> What you have to do:
Among the entries below, take the line with "Q: What does r2SCAN" and the line with "Sr2ScZrO6 & P21/c", and output them and every line between them exactly, with nothing else.

> Supplied records:
--------------------------------

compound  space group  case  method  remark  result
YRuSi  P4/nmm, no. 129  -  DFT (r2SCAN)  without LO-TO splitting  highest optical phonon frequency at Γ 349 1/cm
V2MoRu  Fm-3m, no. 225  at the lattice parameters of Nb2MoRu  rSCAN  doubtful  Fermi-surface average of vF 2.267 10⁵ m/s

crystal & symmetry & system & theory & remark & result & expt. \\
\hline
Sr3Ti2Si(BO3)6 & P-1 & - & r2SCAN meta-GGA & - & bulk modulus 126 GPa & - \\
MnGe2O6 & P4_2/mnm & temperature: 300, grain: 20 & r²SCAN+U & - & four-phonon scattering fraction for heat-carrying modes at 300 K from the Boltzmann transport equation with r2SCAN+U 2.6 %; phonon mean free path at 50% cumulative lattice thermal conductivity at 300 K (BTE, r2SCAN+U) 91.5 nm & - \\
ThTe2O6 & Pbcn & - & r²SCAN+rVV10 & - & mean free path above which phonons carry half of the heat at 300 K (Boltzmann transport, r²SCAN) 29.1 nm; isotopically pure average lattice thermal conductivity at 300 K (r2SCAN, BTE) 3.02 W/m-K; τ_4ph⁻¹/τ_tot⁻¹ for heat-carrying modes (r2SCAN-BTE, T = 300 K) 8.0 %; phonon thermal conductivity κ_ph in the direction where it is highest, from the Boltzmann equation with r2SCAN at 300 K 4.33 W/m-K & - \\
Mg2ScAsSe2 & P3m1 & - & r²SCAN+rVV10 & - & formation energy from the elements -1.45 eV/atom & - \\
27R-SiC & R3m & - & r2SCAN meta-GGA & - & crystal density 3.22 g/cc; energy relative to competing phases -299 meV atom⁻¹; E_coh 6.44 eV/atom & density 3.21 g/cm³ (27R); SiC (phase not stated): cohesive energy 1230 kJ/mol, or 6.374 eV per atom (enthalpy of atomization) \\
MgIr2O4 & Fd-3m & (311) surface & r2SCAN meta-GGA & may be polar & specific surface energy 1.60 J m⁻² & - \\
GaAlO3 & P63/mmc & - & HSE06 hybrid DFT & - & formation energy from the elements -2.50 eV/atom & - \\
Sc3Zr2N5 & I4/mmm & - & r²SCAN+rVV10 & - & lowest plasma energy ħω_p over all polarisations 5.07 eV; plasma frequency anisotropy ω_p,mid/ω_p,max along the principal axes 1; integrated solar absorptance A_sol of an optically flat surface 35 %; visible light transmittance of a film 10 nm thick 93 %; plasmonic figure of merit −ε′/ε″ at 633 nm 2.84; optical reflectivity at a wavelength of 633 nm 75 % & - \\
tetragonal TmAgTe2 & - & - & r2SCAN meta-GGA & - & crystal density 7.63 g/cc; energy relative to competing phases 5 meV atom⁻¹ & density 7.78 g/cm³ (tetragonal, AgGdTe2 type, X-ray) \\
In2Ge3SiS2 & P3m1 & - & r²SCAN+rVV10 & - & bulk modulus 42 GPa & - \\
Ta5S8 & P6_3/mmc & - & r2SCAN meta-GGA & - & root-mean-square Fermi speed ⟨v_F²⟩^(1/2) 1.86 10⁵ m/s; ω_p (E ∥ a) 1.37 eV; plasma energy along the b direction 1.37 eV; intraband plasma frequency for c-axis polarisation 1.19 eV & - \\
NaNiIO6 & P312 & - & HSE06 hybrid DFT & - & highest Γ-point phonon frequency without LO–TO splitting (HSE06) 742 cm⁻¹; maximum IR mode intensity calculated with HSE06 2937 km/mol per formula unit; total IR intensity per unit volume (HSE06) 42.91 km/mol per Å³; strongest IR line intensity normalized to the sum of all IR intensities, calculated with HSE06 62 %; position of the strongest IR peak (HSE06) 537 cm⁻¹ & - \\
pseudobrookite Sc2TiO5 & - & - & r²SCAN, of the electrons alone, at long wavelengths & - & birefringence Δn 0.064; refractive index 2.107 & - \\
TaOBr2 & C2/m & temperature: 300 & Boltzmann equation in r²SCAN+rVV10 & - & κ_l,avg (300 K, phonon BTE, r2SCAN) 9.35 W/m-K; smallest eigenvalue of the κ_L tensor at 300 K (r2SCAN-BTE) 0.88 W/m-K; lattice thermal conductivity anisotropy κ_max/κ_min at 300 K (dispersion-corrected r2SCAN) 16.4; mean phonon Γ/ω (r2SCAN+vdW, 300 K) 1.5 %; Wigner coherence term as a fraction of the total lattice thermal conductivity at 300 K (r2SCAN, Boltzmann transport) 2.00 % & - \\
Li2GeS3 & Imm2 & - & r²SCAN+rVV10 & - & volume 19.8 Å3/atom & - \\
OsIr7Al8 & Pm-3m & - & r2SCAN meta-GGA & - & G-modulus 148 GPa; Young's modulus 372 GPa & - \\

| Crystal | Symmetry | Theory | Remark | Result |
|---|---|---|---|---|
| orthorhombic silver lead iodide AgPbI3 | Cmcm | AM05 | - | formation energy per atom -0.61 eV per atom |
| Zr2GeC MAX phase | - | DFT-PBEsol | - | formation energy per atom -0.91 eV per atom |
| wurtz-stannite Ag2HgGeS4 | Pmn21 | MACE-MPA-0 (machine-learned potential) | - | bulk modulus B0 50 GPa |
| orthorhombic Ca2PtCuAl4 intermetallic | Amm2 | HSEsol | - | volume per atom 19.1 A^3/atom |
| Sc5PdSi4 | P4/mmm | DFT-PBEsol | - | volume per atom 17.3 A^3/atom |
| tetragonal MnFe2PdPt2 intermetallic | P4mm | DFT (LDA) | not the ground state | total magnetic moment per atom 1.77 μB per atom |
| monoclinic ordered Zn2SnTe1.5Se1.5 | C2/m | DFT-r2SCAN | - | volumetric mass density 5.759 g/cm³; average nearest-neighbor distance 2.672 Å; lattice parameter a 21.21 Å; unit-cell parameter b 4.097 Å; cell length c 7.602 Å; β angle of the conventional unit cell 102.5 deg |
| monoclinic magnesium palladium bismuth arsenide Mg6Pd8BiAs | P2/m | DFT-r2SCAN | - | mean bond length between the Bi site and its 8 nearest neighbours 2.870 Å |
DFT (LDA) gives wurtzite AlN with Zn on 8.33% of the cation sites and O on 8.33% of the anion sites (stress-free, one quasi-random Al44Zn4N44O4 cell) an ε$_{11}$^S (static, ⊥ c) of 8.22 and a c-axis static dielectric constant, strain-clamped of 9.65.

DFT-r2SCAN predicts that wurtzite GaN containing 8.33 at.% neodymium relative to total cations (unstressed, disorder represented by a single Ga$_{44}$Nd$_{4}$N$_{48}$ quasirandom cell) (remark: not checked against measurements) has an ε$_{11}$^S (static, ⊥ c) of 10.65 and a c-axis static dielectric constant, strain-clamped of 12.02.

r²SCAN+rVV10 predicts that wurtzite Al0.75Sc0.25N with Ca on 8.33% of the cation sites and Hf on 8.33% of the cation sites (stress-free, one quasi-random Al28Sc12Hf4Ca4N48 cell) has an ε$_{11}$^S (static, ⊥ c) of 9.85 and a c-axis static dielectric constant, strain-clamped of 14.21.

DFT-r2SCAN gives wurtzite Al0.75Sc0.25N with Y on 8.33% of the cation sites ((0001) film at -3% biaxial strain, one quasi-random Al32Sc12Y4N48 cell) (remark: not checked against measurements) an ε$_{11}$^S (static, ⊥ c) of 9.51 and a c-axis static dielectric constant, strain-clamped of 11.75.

--------------------------------

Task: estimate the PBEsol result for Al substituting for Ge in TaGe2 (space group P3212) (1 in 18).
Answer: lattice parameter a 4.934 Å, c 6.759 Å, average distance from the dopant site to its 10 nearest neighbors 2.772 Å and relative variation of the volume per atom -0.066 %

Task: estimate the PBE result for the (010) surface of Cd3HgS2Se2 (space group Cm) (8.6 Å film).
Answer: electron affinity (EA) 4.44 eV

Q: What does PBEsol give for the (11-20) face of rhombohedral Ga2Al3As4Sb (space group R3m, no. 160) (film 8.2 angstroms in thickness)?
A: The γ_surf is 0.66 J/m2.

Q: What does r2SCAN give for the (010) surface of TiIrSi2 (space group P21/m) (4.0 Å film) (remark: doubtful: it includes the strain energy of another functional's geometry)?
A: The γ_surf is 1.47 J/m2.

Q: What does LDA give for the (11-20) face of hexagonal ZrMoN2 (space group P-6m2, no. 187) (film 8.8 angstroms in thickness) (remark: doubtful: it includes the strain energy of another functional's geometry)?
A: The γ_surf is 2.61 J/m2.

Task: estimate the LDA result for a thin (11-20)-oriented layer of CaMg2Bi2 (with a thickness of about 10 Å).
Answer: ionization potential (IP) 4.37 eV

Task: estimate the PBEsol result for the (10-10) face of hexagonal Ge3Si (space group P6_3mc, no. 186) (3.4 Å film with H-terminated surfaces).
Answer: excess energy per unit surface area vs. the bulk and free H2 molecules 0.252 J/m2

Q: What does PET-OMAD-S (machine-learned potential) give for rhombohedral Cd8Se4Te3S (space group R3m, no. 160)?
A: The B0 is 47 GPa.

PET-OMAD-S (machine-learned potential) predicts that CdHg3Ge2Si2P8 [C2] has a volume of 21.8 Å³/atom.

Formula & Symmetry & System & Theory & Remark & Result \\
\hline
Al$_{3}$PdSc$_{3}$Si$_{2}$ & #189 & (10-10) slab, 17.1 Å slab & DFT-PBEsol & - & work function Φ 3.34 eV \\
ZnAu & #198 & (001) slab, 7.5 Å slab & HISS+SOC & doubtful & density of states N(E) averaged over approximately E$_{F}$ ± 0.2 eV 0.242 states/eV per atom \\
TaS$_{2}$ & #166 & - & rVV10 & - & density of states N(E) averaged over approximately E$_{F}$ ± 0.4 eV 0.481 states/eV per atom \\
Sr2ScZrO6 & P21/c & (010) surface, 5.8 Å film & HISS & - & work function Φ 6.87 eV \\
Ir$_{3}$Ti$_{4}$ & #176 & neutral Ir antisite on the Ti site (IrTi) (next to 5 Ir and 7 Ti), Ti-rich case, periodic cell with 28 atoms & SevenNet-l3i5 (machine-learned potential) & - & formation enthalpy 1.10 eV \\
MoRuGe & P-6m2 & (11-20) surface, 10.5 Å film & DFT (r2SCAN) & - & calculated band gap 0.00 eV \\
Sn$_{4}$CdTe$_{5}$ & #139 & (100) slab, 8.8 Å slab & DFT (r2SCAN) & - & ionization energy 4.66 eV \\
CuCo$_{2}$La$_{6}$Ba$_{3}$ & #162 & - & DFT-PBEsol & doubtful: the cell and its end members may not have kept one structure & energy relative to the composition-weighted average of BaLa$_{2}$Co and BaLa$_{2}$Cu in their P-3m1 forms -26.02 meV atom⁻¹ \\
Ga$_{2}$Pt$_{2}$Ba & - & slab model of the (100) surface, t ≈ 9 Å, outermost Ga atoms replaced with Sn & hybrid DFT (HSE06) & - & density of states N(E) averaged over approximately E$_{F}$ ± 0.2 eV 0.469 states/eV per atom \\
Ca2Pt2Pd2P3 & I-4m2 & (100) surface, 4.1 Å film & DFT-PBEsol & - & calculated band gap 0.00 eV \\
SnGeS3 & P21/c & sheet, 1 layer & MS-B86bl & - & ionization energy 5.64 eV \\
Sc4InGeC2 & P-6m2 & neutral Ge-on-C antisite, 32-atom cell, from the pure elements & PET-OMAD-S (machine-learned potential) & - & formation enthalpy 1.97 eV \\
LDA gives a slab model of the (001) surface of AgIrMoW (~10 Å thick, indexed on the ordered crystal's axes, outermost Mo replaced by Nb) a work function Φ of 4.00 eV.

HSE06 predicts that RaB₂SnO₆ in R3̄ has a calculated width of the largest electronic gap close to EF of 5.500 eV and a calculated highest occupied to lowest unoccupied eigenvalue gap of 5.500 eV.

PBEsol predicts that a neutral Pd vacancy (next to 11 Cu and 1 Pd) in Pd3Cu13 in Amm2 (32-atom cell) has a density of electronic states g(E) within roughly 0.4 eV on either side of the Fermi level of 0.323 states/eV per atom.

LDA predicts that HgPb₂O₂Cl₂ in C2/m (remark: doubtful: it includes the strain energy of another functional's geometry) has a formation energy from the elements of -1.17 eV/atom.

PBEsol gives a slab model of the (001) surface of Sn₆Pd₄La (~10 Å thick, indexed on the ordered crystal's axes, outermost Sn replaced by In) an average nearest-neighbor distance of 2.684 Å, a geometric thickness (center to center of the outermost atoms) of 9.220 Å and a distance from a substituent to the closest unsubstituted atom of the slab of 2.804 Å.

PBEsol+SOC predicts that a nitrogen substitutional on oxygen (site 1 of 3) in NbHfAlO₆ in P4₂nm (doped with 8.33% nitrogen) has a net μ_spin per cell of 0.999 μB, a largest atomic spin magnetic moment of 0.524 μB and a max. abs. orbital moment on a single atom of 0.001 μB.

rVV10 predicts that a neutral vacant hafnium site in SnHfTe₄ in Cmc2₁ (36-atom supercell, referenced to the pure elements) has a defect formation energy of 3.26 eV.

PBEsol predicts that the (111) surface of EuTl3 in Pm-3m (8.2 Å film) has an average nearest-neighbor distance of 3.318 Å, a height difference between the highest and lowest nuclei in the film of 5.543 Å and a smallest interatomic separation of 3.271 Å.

--------------------------------

> Response area:
Q: What does r2SCAN give for the (010) surface of TiIrSi2 (space group P21/m) (4.0 Å film) (remark: doubtful: it includes the strain energy of another functional's geometry)?
A: The γ_surf is 1.47 J/m2.

Q: What does LDA give for the (11-20) face of hexagonal ZrMoN2 (space group P-6m2, no. 187) (film 8.8 angstroms in thickness) (remark: doubtful: it includes the strain energy of another functional's geometry)?
A: The γ_surf is 2.61 J/m2.

Task: estimate the LDA result for a thin (11-20)-oriented layer of CaMg2Bi2 (with a thickness of about 10 Å).
Answer: ionization potential (IP) 4.37 eV

Task: estimate the PBEsol result for the (10-10) face of hexagonal Ge3Si (space group P6_3mc, no. 186) (3.4 Å film with H-terminated surfaces).
Answer: excess energy per unit surface area vs. the bulk and free H2 molecules 0.252 J/m2

Q: What does PET-OMAD-S (machine-learned potential) give for rhombohedral Cd8Se4Te3S (space group R3m, no. 160)?
A: The B0 is 47 GPa.

PET-OMAD-S (machine-learned potential) predicts that CdHg3Ge2Si2P8 [C2] has a volume of 21.8 Å³/atom.

Formula & Symmetry & System & Theory & Remark & Result \\
\hline
Al$_{3}$PdSc$_{3}$Si$_{2}$ & #189 & (10-10) slab, 17.1 Å slab & DFT-PBEsol & - & work function Φ 3.34 eV \\
ZnAu & #198 & (001) slab, 7.5 Å slab & HISS+SOC & doubtful & density of states N(E) averaged over approximately E$_{F}$ ± 0.2 eV 0.242 states/eV per atom \\
TaS$_{2}$ & #166 & - & rVV10 & - & density of states N(E) averaged over approximately E$_{F}$ ± 0.4 eV 0.481 states/eV per atom \\
Sr2ScZrO6 & P21/c & (010) surface, 5.8 Å film & HISS & - & work function Φ 6.87 eV \\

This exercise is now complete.